— Task —
Transcribe exactly the lines that fall between the one holding "La2AgAu3Sn4 & P-4m2" and the one holding "intermetallic Rh3Pb &", inclusive, from the entries below.
________________
DFT results

Compound & Space group & Case & Functional & Result \\
\hline
chalcopyrite copper indium sulfide & No. 122 & substitutional Ru on the In site (RuIn), 1/8 substitution & DFT (r2SCAN) & unit-cell edge length a 5.504 angstrom; c lattice constant 10.96 angstrom; doped-site bond distance d_avg, averaged over the 4 nearest neighbours 2.302 angstrom; atomic volume change ΔΩ/Ω_0 -2.134 % \\
sodium tetraselenophosphate & No. 160 & - & DFT (r2SCAN) & unit-cell edge length a 10.34 angstrom; c lattice constant 25.34 angstrom \\
La2AgAu3Sn4 & P-4m2 & - & DFT (r2SCAN) & unit-cell edge length a 4.646 angstrom; c lattice constant 11.35 angstrom \\
defect chalcopyrite manganese gallium selenide & - & substitutional Al on the Mn site (AlMn), 1/5 substitution & DFT (r2SCAN) & unit-cell edge length a 5.672 angstrom; c lattice constant 10.90 angstrom; doped-site bond distance d_avg, averaged over the 4 nearest neighbours 2.424 angstrom; atomic volume change ΔΩ/Ω_0 -0.527 % \\
rutile stannic oxide & - & substitutional Zr on the Sn site (ZrSn), 1/16 substitution & hybrid DFT (HSE06) & unit-cell edge length a 4.762 angstrom; c lattice constant 3.193 angstrom; doped-site bond distance d_avg, averaged over the 6 nearest neighbours 2.089 angstrom; atomic volume change ΔΩ/Ω_0 0.435 % \\
intermetallic Rh3Pb & No. 69 & - & DFT (r2SCAN) & unit-cell edge length a 5.738 angstrom; lattice parameter b 5.739 angstrom; c lattice constant 7.668 angstrom; volumetric mass density 13.57 g/cm3; average nearest-neighbor distance 2.791 angstrom; average distance from Pb to its 12 nearest neighbors 2.817 angstrom \\
ScInN2 (scandium indium nitride) & No. 160 & substitutional S on the N site (SN) (site 2 of 8), 1/24 substitution & DFT (r2SCAN) & unit-cell edge length a 3.270 angstrom; c lattice constant 63.50 angstrom; doped-site bond distance d_avg, averaged over the 6 nearest neighbours 2.473 angstrom; atomic volume change ΔΩ/Ω_0 2.120 % \\
Ga8Se3S5 & P3m1 & - & HSE06+D3 & unit-cell edge length a 3.649 angstrom; c lattice constant 32.16 angstrom \\
Pd2F5 (palladium fluoride) & No. 2 & substitutional S on the F site (SF) (site 2 of 3), 1/20 substitution & DFT (PBEsol) & unit-cell edge length a 5.033 angstrom; lattice parameter b 5.937 angstrom; c lattice constant 7.054 angstrom; doped-site bond distance d_avg, averaged over the 2 nearest neighbours 2.154 angstrom; atomic volume change ΔΩ/Ω_0 1.297 % \\
Cs2US4 (cesium uranium sulfide) & No. 139 & substitutional Nb on the U site (NbU), 1/5 substitution & DFT (PBEsol) & unit-cell edge length a 5.107 angstrom; c lattice constant 17.10 angstrom; doped-site bond distance d_avg, averaged over the 6 nearest neighbours 2.444 angstrom; atomic volume change ΔΩ/Ω_0 -2.079 % \\
intermetallic Mg5GaSn & No. 123 & - & DFT (r2SCAN) & unit-cell edge length a 4.634 angstrom; c lattice constant 7.181 angstrom \\
Cu2HgSiSe2Te2 & No. 42 & - & DFT (r2SCAN) & unit-cell edge length a 8.436 angstrom; lattice parameter b 8.491 angstrom; c lattice constant 11.29 angstrom \\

First-principles data

[r²SCAN on HSE06 geometries] wurtzite GaN [P63mc], Al on Ga's site next to interstitial N, charge +1, spin 1, about Cs symmetry, nucleus: Ga with 4 N at 1.96 Å, 2.92 Å from the atom with the most spin: ⁶⁹Ga quadrupole coupling constant = 2.48 MHz, integrated spin magnetization in the atom's Voronoi volume = 0.001 electrons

Calculated properties

Q: What does MACE-MPA-0+D3(BJ) (machine-learned potential) give for a 2D sheet of WSSe (2L, parallel, top-layer S over bottom-layer Se)?
A: The binding energy of the two layers is 0.346 J/m².

Task: estimate the rev-vdW-DF2 result for a 2D sheet of GeBiSbS4.
Answer: formation energy -0.3 eV per atom

Task: estimate the PBE+D3(BJ) result for a 2D sheet of InGaSTe (bilayer, 180° twist, S on top of Ga) (remark: doubtful).
Answer: ionization energy 4.7 eV

Q: What does rev-vdW-DF2 give for a 2D sheet of GeC (2L, parallel orientation, C eclipsing C)?
A: The lattice constant a is 3.228 Å, the mean distance to the nearest neighbour is 1.864 Å, the height between the outermost atoms is 4.132 Å and the spacing of the two layers' centres is 4.122 Å.

Q: What does PBE give for Cu6GaSn (P-3m1) (2 + 2 superlattice)?
A: The density of states within about 0.4 eV of the Fermi level is 0.300 states/eV per atom.

Q: What does HSE06 give for a 2D sheet of PbHgTe2 (bilayer, one layer rotated by 180°, Te directly above Te) (remark: doubtful)?
A: The electron affinity is 4.4 eV.

Task: estimate the PW91 result for LiAg3 (P63/mmc).
Answer: computed band gap 0.0 eV

Q: What does rSCAN give for a 2D sheet of CrPI (2L, parallel, top-layer P over bottom-layer Cr)?
A: The computed band gap is 0.0 eV.

Q: What does r2SCAN give for tetragonal CuAgIn5Sn (P4mm) (2:2 superlattice)?
A: The density of states within about 0.4 eV of the Fermi level is 0.351 states/eV per atom.

Task: estimate the LAK result for cubic MoWO6 (Fm-3m) (1:1 superlattice).
Answer: volume 14 Å³ per atom

Q: What does HSE06@PBE give for trigonal Cs2PdC2 (P-3m1)?
A: The computed band gap is 2.7 eV.

Task: estimate the PBEsol result for Ni2SnBi (P-3m1) (2 + 2 superlattice).
Answer: density of states within about 0.4 eV of the Fermi level 0.541 states/eV per atom, shear modulus (Hill average) 48.98 GPa, Young's modulus (Hill average) 128.9 GPa, Poisson's ratio (Hill average) 0.316, longitudinal speed of sound in a polycrystal 4.177 km/s and transverse speed of sound in a polycrystal 2.167 km/s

Calculated properties

cubic BaCl2 (space group Fm-3m) was studied in r2SCAN, where its electronic part of the relative permittivity (εel) equals 2.77, its lowest Γ-point optical vibrational wavenumber equals 128 cm^-1, its highest phonon frequency at Γ with the non-analytical term correction equals 205 cm^-1 and its average polar-mode frequency ⟨ω⟩ equals 128 cm^-1.
Within r2SCAN, KCa(CO3)F (space group P-6m2) is found to have an electronic part of the relative permittivity (εel) of 2.33, a lowest Γ-point optical vibrational wavenumber of 122 cm^-1, a highest phonon frequency at Γ with the non-analytical term correction of 1556 cm^-1 and an average polar-mode frequency ⟨ω⟩ of 164 cm^-1.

Simulation summary

InGaZnO4 quenched into the amorphous state at 270 K ps⁻¹, O atom (neighbours Ga at 1.84 Å (which has 4 O), Ga at 2.00 Å (4 O), In at 2.21 Å (5 O); 2.5 Å from the defect) at an O vacancy (charge +1; the missing O was bonded to 1 In and 2 Ga; nearest metals Ga at 1.5 Å, Ga at 1.7 Å, In at 2.4 Å, In at 3.4 Å and In at 3.7 Å); LAK on r2SCAN geometries (remark: a learned potential made the glass; this form is never the stable one in HSE06); s-orbital spin population in the atom's PAW sphere: 0.015 electrons; np↑ − np↓ within the atomic PAW sphere: 0.085 electrons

## S2Ta, two-dimensional structure, bilayer, parallel stacking, S over Ta
rev-vdW-DF2 results
density of states within about 0.2 eV of the Fermi level: 0.515 states/eV per atom
binding energy of the two layers: 0.382 J/m²

## NbS2, two-dimensional structure, bilayer, parallel stacking, S over Nb
DFT-PBEsol results
density of states within about 0.2 eV of the Fermi level: 0.839 states/eV per atom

Calculated properties

Hf$_6$TiMoC$_6$N$_2$ (Imm2)
functional: TPSS
remark: doubtful: it includes the strain energy of another functional's geometry
mixing energy relative to Hf$_3$MoC$_3$N and Hf$_3$TiC$_3$N in the Amm2 structure: 0.494 meV atom⁻¹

{"formula": "CdKCsO2", "sg": "C2/m", "xc": "DFT-r2SCAN", "lowest zone-centre optic mode frequency (negative when imaginary) [cm^-1]": 41.00}
{"formula": "ordered Al0.5Ga1.5Te3", "sg": "P1", "xc": "DFT-r2SCAN", "cell volume per atom [Å3/atom]": 32.4}
{"formula": "ZnMnSe2", "sg": "P-4m2", "xc": "PBEsol+DMFT", "maximum PM-phase persistent d-shell moment [μB]": 4.732, "maximum equal-time d-shell moment [μB]": 4.760}
{"formula": "W5Ti3", "sg": "Im-3m", "xc": "DFT-PBEsol", "remark": "without LO-TO splitting", "highest-frequency Γ mode without LO–TO splitting [cm^-1]": 288}
{"formula": "CsRbZnTe", "sg": "I-4m2", "xc": "DFT-r2SCAN", "remark": "doubtful: two programs disagree under PBEsol", "length of lattice vector c [Å]": 8.811}
{"formula": "PtLaP", "sg": "P-6m2", "xc": "DFT-PBEsol", "remark": "without LO-TO splitting", "highest-frequency Γ mode without LO–TO splitting [cm^-1]": 272}
{"formula": "PtCuF6", "sg": "R-3", "xc": "DFT-PBEsol", "magnetization M [μB/atom]": 0.12}
{"formula": "Pb6Se5", "sg": "C2/m", "xc": "DFT (LDA)", "density of states within about 0.4 eV of the Fermi energy [states/eV per atom]": 0.239}
{"formula": "Zn2Ag2Y", "sg": "I4/mmm", "xc": "HSEsol", "density of states within about 0.2 eV of the Fermi energy [states/eV per atom]": 0.437}
{"formula": "YbTl2Cl4", "sg": "I4/mmm", "case": "on the lattice of Cs2YbCl4", "xc": "DFT-HSE06", "theoretical minimum direct band gap [eV]": 1.762}
{"formula": "AgAuZr2", "sg": "Cmmm", "xc": "DFT-HSE06", "remark": "doubtful: it relaxed to a cell whose proportions differ from the given one's by over 8%", "theoretical band gap Eg [eV]": 0.00}
{"formula": "zinc blende cupric oxide", "case": "-2.4% uniaxial strain along [110]", "xc": "DFT-HSE06", "theoretical band gap Eg [eV]": 0.00}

Calculated properties

Compound & Space group & Functional & Average volume per atom [Å³/atom] \\
\hline
PbCd$_2$Se$_2$S$_2$ & Fmm2 & PET-OMAD-S (machine-learned potential) & 27.5 \\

First-principles data

- SnSi₅C₆ (Cm): PBEsol theoretical largest eigenvalue gap in the neighborhood of the Fermi level 1.902 eV, theoretical energy gap between occupied and unoccupied states 1.902 eV
- ordered Hf₀.₂₅Zr₀.₅Ti₀.₂₅N (Pmm2), substitutional bismuth on the zirconium site (site 2 of 2), 12.5% Bi: PBE near-Fermi-level density of states (DOS, window half-width ≈ 0.4 eV) 0.351 states/eV per atom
First-principles data

When LaYCo2 (No. 38) is calculated with r²SCAN, the PDOS(EF) of lanthanum 5d orbitals per eV per atom of La is 0.29, the PDOS(EF) of lanthanum 4f orbitals per eV per atom of La is 0.024, the PDOS(EF) of yttrium 4d orbitals per eV per atom of Y is 0.25 and the PDOS(EF) of cobalt 3d orbitals per eV per atom of Co is 0.16.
________________
— Output below —
La2AgAu3Sn4 & P-4m2 & - & DFT (r2SCAN) & unit-cell edge length a 4.646 angstrom; c lattice constant 11.35 angstrom \\
defect chalcopyrite manganese gallium selenide & - & substitutional Al on the Mn site (AlMn), 1/5 substitution & DFT (r2SCAN) & unit-cell edge length a 5.672 angstrom; c lattice constant 10.90 angstrom; doped-site bond distance d_avg, averaged over the 4 nearest neighbours 2.424 angstrom; atomic volume change ΔΩ/Ω_0 -0.527 % \\
rutile stannic oxide & - & substitutional Zr on the Sn site (ZrSn), 1/16 substitution & hybrid DFT (HSE06) & unit-cell edge length a 4.762 angstrom; c lattice constant 3.193 angstrom; doped-site bond distance d_avg, averaged over the 6 nearest neighbours 2.089 angstrom; atomic volume change ΔΩ/Ω_0 0.435 % \\
intermetallic Rh3Pb & No. 69 & - & DFT (r2SCAN) & unit-cell edge length a 5.738 angstrom; lattice parameter b 5.739 angstrom; c lattice constant 7.668 angstrom; volumetric mass density 13.57 g/cm3; average nearest-neighbor distance 2.791 angstrom; average distance from Pb to its 12 nearest neighbors 2.817 angstrom \\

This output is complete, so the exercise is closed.